PROBLEM TO WORK ON
Scan the records beneath this line for the line holding "O 6.416 4.544 8.238" and the line holding "Se 9.957 10.2 9.669", then transcribe exactly those two and all lines between.

↓↓↓

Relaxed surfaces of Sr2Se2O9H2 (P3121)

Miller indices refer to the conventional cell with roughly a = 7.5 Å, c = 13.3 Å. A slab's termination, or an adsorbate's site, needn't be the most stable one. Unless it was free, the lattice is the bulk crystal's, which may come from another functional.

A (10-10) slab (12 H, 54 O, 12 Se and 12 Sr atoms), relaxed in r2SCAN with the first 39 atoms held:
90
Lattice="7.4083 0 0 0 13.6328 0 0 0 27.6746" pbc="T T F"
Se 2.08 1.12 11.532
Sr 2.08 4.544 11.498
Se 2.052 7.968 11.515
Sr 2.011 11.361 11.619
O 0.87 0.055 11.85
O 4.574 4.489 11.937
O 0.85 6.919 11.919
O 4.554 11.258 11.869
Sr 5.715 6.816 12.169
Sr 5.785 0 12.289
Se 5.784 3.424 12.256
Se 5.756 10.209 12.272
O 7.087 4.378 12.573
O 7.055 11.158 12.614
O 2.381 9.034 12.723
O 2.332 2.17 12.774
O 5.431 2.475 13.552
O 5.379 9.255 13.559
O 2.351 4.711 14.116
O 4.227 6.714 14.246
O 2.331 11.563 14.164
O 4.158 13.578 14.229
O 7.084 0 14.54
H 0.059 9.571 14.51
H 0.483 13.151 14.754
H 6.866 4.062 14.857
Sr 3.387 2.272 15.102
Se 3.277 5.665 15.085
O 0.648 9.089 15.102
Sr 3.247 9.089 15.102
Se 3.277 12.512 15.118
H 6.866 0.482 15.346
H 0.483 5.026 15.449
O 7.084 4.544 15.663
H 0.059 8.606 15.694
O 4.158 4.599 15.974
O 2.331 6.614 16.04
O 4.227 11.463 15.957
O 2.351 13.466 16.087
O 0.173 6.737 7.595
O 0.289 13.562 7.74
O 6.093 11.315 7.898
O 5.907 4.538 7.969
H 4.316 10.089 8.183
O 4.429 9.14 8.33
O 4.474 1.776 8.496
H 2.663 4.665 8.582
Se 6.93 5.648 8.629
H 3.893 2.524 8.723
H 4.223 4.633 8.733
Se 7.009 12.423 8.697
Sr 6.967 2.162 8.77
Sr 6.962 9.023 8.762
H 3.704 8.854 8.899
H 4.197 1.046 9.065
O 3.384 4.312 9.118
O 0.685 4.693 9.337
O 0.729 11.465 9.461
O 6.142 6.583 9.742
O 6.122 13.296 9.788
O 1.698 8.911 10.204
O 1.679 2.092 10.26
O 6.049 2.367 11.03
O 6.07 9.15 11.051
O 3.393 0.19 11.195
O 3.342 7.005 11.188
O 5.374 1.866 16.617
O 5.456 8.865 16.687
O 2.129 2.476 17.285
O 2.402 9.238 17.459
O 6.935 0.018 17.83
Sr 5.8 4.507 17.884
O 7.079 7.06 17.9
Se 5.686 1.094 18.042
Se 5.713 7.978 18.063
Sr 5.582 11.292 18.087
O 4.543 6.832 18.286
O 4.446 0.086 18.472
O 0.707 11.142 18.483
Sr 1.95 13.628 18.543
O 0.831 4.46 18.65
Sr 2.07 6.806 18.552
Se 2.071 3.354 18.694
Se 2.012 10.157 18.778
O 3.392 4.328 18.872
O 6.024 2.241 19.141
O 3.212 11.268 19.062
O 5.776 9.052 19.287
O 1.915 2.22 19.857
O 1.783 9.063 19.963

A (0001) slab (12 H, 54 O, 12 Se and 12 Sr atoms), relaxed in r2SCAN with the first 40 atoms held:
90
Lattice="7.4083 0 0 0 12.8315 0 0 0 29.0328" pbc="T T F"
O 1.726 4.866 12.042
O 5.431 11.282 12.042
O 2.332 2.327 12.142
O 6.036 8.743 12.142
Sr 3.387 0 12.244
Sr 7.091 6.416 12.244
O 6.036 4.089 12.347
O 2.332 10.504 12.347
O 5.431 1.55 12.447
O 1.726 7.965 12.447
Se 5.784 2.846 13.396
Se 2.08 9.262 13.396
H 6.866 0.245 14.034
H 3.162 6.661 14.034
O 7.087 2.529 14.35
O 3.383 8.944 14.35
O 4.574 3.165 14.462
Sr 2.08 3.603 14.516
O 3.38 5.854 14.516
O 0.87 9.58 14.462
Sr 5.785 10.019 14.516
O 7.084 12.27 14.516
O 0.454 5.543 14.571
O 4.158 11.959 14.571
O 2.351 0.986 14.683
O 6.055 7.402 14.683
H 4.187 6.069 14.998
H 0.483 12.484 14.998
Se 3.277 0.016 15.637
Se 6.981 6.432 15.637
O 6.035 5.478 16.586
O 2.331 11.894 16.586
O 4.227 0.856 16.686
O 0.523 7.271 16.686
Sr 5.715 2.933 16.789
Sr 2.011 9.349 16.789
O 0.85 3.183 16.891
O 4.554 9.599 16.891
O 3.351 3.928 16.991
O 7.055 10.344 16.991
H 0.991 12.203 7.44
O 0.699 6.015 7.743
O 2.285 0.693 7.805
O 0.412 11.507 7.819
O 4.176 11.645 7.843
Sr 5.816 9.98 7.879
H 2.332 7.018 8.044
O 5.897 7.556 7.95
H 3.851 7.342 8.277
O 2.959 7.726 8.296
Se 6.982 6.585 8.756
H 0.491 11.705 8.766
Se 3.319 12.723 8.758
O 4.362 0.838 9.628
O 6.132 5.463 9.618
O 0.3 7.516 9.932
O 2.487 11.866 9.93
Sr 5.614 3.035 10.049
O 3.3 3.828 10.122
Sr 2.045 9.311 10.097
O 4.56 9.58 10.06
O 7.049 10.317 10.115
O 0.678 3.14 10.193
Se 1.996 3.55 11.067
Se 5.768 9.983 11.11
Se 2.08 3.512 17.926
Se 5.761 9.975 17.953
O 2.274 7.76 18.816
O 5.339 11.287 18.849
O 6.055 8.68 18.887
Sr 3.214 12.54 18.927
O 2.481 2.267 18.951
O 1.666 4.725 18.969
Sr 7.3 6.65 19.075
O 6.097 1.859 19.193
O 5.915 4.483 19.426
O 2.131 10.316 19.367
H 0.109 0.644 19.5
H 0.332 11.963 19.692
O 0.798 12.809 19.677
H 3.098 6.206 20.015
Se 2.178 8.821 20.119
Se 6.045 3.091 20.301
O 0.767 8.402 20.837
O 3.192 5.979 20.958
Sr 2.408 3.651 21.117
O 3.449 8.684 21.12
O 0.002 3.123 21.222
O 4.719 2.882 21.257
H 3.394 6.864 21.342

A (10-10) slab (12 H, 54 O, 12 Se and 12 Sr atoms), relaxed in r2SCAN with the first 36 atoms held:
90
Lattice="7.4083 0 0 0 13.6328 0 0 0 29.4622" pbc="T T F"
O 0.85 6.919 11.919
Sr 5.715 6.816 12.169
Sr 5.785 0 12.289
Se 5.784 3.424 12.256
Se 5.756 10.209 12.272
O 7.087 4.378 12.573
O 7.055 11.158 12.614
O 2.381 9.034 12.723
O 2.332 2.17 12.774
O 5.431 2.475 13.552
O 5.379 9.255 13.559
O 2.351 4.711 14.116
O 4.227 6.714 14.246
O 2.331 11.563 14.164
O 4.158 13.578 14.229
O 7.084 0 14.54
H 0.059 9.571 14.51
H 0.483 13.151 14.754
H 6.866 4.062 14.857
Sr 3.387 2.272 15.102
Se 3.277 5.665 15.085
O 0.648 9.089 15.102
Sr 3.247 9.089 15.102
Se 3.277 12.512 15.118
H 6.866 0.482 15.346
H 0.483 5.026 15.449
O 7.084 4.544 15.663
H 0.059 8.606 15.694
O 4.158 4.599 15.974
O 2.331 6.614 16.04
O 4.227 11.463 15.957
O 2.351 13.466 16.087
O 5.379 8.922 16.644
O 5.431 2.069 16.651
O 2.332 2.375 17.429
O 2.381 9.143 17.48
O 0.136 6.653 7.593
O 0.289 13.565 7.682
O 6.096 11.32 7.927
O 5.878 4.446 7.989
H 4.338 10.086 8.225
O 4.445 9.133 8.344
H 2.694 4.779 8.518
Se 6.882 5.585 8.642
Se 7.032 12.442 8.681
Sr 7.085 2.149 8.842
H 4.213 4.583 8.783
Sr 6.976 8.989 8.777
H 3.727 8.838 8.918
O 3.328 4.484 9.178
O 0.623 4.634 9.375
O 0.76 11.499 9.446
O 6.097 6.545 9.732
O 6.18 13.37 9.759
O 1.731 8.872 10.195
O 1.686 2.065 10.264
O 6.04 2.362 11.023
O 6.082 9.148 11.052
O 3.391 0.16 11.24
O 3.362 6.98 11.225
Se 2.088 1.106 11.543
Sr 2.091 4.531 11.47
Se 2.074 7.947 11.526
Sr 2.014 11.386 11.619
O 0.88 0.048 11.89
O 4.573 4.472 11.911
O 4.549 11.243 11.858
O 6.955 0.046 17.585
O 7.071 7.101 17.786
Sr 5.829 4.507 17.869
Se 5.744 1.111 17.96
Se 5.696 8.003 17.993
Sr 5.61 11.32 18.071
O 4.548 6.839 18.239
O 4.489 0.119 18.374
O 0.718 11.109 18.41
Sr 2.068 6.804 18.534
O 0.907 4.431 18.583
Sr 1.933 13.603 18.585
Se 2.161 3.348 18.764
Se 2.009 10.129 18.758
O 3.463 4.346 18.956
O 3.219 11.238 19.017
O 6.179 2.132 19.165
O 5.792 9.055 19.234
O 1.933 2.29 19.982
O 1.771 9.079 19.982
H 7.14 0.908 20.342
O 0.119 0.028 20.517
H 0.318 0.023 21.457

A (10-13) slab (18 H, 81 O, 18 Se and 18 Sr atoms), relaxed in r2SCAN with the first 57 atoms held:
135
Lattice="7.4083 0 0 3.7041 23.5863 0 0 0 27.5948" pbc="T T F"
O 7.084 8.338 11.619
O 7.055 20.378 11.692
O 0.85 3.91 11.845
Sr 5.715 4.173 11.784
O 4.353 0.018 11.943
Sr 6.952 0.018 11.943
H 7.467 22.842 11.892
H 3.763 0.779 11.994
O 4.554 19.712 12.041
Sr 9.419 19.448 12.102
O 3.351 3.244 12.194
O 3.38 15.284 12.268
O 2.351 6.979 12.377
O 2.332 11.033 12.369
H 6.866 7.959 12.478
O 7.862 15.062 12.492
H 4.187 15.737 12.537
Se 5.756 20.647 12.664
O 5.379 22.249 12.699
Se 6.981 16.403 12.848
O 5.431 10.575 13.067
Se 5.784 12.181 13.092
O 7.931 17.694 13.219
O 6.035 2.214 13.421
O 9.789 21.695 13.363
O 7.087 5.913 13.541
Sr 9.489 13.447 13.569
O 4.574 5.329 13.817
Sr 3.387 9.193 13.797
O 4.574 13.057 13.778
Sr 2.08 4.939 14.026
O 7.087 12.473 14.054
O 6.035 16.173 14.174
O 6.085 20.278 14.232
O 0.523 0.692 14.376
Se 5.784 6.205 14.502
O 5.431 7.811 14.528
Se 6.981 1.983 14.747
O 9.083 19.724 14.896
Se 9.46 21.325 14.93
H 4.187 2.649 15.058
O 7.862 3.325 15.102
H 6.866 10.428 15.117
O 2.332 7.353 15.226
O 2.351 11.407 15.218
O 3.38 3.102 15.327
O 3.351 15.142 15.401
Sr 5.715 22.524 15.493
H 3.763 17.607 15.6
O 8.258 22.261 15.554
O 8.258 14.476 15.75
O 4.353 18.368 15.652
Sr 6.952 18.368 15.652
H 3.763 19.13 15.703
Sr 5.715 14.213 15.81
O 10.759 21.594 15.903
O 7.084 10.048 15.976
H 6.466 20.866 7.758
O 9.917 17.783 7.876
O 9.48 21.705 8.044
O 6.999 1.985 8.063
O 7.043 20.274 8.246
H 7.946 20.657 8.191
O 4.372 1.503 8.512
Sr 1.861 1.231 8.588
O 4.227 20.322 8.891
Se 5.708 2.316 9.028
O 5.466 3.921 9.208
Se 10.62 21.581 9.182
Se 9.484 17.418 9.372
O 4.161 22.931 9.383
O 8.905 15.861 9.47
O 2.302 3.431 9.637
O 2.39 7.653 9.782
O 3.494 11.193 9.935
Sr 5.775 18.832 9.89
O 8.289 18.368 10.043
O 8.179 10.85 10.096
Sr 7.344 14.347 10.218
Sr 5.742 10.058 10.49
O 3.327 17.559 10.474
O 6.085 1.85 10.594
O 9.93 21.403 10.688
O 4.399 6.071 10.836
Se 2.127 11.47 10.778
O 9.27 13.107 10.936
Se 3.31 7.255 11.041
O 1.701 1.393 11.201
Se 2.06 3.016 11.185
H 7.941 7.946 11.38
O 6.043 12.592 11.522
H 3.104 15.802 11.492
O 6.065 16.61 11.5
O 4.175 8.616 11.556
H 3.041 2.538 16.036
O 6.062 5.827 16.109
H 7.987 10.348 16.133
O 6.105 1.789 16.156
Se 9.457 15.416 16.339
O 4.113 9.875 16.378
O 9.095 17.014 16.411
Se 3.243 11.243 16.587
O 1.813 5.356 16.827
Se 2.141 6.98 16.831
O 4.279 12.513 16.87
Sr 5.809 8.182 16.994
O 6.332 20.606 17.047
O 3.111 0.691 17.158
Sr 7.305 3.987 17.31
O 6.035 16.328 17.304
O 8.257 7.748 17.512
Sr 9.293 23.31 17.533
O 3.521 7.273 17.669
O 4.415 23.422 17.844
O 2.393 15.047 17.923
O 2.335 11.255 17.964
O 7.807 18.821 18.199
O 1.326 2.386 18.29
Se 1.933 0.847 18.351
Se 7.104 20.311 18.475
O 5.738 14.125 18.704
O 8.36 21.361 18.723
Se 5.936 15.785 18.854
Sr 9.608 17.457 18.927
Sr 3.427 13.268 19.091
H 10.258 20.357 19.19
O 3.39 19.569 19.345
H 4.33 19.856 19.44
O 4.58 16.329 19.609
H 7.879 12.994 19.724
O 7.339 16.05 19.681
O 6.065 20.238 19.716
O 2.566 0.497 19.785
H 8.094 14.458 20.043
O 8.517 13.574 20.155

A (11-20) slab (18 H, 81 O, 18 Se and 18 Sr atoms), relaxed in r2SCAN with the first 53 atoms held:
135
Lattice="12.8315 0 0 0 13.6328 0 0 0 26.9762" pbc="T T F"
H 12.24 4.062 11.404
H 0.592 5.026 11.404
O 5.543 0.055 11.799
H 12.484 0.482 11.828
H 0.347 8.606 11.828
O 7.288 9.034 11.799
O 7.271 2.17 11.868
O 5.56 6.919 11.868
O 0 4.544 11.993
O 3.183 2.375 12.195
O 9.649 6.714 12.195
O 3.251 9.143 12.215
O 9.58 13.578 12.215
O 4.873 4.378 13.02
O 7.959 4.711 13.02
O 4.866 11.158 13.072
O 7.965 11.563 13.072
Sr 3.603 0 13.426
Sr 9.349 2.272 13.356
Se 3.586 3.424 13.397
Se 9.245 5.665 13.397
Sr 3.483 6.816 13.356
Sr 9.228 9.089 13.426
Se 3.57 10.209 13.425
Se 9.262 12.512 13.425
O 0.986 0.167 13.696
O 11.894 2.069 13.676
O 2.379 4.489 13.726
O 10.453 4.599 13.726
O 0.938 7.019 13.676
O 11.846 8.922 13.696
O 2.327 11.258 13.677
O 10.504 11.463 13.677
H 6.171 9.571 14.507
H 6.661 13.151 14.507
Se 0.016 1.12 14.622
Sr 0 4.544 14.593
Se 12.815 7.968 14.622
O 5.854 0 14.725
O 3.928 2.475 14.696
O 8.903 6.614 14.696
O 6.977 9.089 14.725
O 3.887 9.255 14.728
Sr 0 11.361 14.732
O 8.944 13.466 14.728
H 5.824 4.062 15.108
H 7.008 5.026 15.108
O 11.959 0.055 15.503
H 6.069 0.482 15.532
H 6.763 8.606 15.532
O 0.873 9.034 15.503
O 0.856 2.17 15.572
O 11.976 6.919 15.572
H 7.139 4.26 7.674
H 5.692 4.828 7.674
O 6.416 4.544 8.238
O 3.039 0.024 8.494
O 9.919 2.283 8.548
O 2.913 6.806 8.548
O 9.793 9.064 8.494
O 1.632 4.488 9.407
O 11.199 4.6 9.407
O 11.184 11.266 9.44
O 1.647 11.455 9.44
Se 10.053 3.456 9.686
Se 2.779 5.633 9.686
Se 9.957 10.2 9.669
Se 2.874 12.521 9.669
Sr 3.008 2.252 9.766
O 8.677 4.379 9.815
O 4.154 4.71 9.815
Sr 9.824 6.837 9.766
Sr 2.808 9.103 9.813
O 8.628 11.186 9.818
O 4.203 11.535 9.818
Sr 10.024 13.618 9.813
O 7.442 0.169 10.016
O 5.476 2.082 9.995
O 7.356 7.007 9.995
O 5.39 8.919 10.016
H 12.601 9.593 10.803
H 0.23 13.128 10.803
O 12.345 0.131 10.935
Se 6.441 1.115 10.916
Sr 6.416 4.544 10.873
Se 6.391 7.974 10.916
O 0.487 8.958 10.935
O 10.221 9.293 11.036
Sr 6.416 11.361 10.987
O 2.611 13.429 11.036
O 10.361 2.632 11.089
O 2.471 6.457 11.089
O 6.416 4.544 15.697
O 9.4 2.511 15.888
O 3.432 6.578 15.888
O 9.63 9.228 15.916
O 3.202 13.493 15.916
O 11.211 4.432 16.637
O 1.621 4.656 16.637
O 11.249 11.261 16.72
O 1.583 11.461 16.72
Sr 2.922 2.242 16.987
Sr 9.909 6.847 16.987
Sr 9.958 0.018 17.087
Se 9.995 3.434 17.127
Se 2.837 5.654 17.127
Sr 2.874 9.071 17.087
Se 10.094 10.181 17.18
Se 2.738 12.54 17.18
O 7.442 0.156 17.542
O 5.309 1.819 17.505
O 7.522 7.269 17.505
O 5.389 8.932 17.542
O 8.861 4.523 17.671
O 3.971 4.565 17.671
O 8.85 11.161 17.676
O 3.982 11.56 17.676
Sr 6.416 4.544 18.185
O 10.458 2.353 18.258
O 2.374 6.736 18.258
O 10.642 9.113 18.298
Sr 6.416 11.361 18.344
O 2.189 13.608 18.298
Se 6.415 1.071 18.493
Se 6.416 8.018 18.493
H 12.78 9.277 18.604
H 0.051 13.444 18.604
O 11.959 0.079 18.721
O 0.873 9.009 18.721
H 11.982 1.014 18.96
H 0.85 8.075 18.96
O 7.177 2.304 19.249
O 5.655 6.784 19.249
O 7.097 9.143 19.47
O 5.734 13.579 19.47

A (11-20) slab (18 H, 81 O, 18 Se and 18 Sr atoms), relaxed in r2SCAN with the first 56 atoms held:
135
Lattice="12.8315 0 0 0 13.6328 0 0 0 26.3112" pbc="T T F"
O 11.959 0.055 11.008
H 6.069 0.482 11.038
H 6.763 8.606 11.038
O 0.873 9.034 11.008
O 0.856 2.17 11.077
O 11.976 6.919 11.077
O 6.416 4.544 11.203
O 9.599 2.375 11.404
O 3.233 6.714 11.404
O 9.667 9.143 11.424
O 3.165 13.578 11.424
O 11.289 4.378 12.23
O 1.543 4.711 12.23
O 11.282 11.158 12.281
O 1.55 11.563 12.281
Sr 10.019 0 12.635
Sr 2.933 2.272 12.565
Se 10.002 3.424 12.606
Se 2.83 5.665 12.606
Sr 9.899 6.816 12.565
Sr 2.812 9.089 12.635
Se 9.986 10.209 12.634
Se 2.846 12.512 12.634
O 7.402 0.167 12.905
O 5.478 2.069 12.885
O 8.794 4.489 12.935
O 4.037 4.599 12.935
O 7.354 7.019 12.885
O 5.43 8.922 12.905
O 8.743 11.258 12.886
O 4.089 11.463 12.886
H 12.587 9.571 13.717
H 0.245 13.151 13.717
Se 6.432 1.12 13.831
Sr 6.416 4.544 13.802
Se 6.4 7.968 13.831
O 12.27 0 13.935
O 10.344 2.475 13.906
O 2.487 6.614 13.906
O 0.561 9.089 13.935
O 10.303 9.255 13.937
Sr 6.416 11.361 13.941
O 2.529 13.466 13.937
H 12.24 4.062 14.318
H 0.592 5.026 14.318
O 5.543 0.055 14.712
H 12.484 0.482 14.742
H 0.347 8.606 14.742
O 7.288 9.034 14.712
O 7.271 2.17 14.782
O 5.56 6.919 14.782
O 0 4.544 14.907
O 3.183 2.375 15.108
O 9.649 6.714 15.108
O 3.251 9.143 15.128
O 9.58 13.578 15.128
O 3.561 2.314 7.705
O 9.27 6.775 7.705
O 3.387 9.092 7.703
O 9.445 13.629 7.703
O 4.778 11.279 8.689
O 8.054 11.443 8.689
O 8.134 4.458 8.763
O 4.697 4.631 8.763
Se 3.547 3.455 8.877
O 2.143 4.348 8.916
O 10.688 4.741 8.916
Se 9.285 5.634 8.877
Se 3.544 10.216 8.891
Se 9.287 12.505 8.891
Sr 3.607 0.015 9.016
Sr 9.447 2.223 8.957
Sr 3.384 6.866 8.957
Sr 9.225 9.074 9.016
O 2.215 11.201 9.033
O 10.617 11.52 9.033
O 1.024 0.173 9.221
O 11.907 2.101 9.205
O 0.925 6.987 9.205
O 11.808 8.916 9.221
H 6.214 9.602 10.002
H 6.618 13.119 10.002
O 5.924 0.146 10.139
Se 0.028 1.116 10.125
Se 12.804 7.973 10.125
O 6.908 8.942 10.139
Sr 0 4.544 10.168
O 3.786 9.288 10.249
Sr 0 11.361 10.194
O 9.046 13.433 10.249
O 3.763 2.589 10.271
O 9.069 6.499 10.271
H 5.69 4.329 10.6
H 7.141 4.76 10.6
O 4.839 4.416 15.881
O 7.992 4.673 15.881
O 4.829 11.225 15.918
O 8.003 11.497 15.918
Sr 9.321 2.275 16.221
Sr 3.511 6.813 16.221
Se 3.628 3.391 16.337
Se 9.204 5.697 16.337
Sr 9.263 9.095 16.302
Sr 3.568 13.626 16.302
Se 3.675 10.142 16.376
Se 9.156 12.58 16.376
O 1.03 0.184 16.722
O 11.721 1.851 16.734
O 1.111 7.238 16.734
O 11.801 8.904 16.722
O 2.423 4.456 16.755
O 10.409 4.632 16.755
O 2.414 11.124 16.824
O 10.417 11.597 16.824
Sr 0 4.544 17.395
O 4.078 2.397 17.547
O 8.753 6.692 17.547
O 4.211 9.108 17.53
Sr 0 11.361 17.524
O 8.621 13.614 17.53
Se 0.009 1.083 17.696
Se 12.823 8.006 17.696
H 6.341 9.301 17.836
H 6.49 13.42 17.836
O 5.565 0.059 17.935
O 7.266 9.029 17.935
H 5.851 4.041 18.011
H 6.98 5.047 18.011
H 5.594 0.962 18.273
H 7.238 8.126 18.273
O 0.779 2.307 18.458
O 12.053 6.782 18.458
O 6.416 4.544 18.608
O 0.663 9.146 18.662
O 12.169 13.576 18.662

↑↑↑

RESULT
O 6.416 4.544 8.238
O 3.039 0.024 8.494
O 9.919 2.283 8.548
O 2.913 6.806 8.548
O 9.793 9.064 8.494
O 1.632 4.488 9.407
O 11.199 4.6 9.407
O 11.184 11.266 9.44
O 1.647 11.455 9.44
Se 10.053 3.456 9.686
Se 2.779 5.633 9.686
Se 9.957 10.2 9.669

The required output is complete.